> _Activity_
Among the entries below, how many lines contain the string "minus"? Only the number, please.

> _Data for this task_
Calculated properties

[PET-OMAD-S (machine-learned potential)] Ta2Ge (space group I4/mcm): isotropic shear modulus μ (Hill approximation) = 91.80 GPa, Young's modulus E in the Hill approximation = 238.2 GPa, C11 = 300.9 GPa, C12 = 160.3 GPa, C13 = 143.2 GPa, C33 = 274.5 GPa
[PBEsol] rhombohedral K₃YI₆ (space group R3̄, #148) (remark: doubtful): CBM effective mass = 2.67 m₀
[PET-OMAD-S+D3(BJ) (machine-learned potential)] TiSe2Cl2 (space group P-1): isotropic shear modulus μ (Hill approximation) = 20.99 GPa, Young's modulus E in the Hill approximation = 52.37 GPa, isotropic Poisson ratio (VRH) = 0.247
[MACE-MPA-0 (machine-learned potential)] orthorhombic La₂PtCu (space group Amm2, #38), (100) plane strained biaxially by -3.6% (remark: without LO-TO splitting): highest phonon wavenumber at q = 0 (without LO–TO splitting) = 129 1/cm
[r2SCAN] tetragonal VTiSi (space group I4/mmm, #139): ρ(300 K) = 38.0 micro-ohm cm
[PBEsol] tetragonal Fr₂NbSeI₅ (space group I4mm, #107): lowest q = 0 optical phonon frequency ν_opt (minus sign if imaginary) = 24.94 1/cm
[LDA] CsCl-type FeAl: net magnetic moment μ = 0.33 Bohr magnetons per atom
[HSE06] SbTe2Se3 (space group Pm) (remark: doubtful: it relaxed to a cell whose proportions differ from the given one's by over 8%): volume per atom = 29.2 Å3/atom
[SevenNet-l3i5 (machine-learned potential)] monoclinic Cs₂KPdCl₅F (space group Cm, #8), at the lattice parameters of Rb₂KPdCl₅F (remark: without LO-TO splitting): highest phonon wavenumber at q = 0 (without LO–TO splitting) = 432 1/cm
[HSE06] tetragonal Cs₂K₂Mg₄SbAs₃ (space group I4mm, #107): formation enthalpy = -0.73 eV atom⁻¹
[rVV10] YInS3 (space group Cmc21): lowest q = 0 optical phonon frequency ν_opt (minus sign if imaginary) = 38.88 1/cm
[LDA] NaGeH3 (space group P21/m): formation enthalpy = -0.14 eV atom⁻¹
[HSE03+SOC] rhombohedral Sc₂TiN₂ (space group R3̄m, #166), at the lattice parameters of Sc₂ZrN₂: electronic density of states near the Fermi level (within about 0.2 eV) = 0.370 states/eV per atom
[LDA] A15 V3Ir (space group Pm-3n), +2.25% shear strain between [001] and [110]: electronic density of states near the Fermi level (within about 0.2 eV) = 0.675 states/eV per atom, energy difference ΔE with respect to the unstrained lattice = 2.266 meV per atom, shear stress = 2.496 GPa
[PET-OMat-S (machine-learned potential)] tetragonal LuZr₄ (space group I4/m, #87): volume per atom = 24.1 Å3/atom
[HSE06] tetragonal PtNi₂Zn (space group I4̄m2, #119): calculated Eg = 0.00 eV
[PBEsol] tetragonal HfTiNbC₃ (space group I4mm, #107) (remark: without LO-TO splitting): highest phonon wavenumber at q = 0 (without LO–TO splitting) = 697 1/cm
[PBEsol] cubic Rh₂CuSi (space group Fm3̄m, #225): ρ(300 K) = 5.8 micro-ohm cm
[rVV10] BiSbSSe2 (space group P3m1): formation enthalpy = -0.36 eV atom⁻¹
[HSEsol] 3R delafossite YCuO₂, under +4.5% shear between [112̄0] and [11̄00]: calculated minimum direct band gap = 3.990 eV
[r2SCAN] rhombohedral MnCo₄Ga₃ (space group R3̄m, #166): lattice parameter a = 4.034 Å, cell length c = 19.81 Å, volumetric mass density = 8.919 g cm⁻³, avg. NN distance rNN = 2.450 Å
[rSCAN] tetragonal RuRhPt₂ (space group P4/mmm, #123): electronic density of states near the Fermi level (within about 0.2 eV) = 1.539 states/eV per atom, mean Fermi velocity ⟨vF⟩ = 3.543 10⁵ m/s
[PET-OMat-S+D3(BJ) (machine-learned potential)] skippenite (Bi₂Se₂Te), (0001) plane strained biaxially by -1.5%: lowest q = 0 optical phonon frequency ν_opt (minus sign if imaginary) = 43.95 1/cm
[PBEsol] Ta3V3N4 (space group P4mm) (remark: without LO-TO splitting): highest phonon wavenumber at q = 0 (without LO–TO splitting) = 686 1/cm
[PBEsol+DMFT] Pd2RhAl3 (space group P-3m1): long-time d-shell moment in the paramagnet (maximum over sites) = 0.064 Bohr magnetons, highest instantaneous on-site magnetic moment of the d electrons = 1.089 Bohr magnetons, quasiparticle mass enhancement factor m*/mb = 1.037
[r2SCAN] Sc2AlGaN4 (space group C2/m): volumetric mass density = 4.990 g cm⁻³, avg. NN distance rNN = 2.126 Å, lattice parameter a = 10.02 Å, cell parameter along the b axis = 3.075 Å, cell length c = 5.326 Å, lattice angle β of the conventional cell = 100.3 deg
[HSE06] monoclinic NaNiO₂ (space group P2₁/c, #14): net magnetic moment μ = 0.25 Bohr magnetons per atom
[PBEsol] tetragonal LaRu₂GeSi (space group I4mm, #107), at the lattice parameters of LaCo₂GeSi: ρ(300 K) = 18.8 micro-ohm cm
[r2SCAN] CsMgCuSe2 (space group Cmme): formation enthalpy = -1.12 eV atom⁻¹
[SOGGA11] cubic MgHfIr₂ (space group Fm3̄m, #225): volume per atom = 16.3 Å3/atom
[vdW-DF2] tetragonal RhAg₂ (space group I4/mmm, #139): electronic density of states near the Fermi level (within about 0.2 eV) = 0.985 states/eV per atom, mean Fermi velocity ⟨vF⟩ = 3.685 10⁵ m/s, spin polarisation in the vicinity of the Fermi level = -45.54 %, highest spin magnetic moment among all atomic sites = 0.673 Bohr magnetons
[HSE12s] trigonal Sr₂SnSe₃ (space group P3̄m1, #164): calculated Eg = 1.91 eV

> _Expected answer_
3